The lines from the start of the data through the line containing "DFT results" are to be reproduced exactly, both ends included.

**PROVIDED DATA**
------

According to r2SCAN+rVV10, Ru3P4 (C2/m) has a largest local moment of 0.24 μ_B, a magnetisation μ0M of 0.00 T and a magnitude of the spin polarisation P at the Fermi energy of 7 %.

DFT results

When the NV defect (q = −1) in 3C-SiC with strain components of −1%, −1% and −1% is calculated with r2SCAN with broken-symmetry determinants, the energy of the spin-zero state above the triplet is 0.20 eV. We ran r2SCAN broken-symmetry total energies on NV⁻ in diamond with cap Ge at (+2, +1, 0)% strain, 0.57% ¹³C and found that its energy of the spin-zero state above the triplet is 0.13 eV. When NV⁻ in 3C-SiC (cap: Ge+Ge, back: C) at strain ε = (−2, −2, +0.5)% is calculated with r2SCAN with broken-symmetry determinants, the energy of the spin-zero state above the triplet is 0.12 eV.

------

**ANSWER AREA**
According to r2SCAN+rVV10, Ru3P4 (C2/m) has a largest local moment of 0.24 μ_B, a magnetisation μ0M of 0.00 T and a magnitude of the spin polarisation P at the Fermi energy of 7 %.

DFT results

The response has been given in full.